**What you will do**.
The required output is the line containing "Formula; Space group;" and every line after it, transcribed exactly through the end of the data below.

**Information provided**.
# ML estimates for known or invented materials (not first-principles results)

Formula; Space group; Functional; Spectral width of the indefinite-permittivity range [eV]
La4BaO2Fe; P2/m; ML-r2SCAN; 0.000
Y2Mg2Sc13AsPd5; P4/nmm; ML-r2SCAN; 0.000
MgMoAs4; P6/mmm; ML-r2SCAN; 0.000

**Task answer**.
Formula; Space group; Functional; Spectral width of the indefinite-permittivity range [eV]
La4BaO2Fe; P2/m; ML-r2SCAN; 0.000
Y2Mg2Sc13AsPd5; P4/nmm; ML-r2SCAN; 0.000
MgMoAs4; P6/mmm; ML-r2SCAN; 0.000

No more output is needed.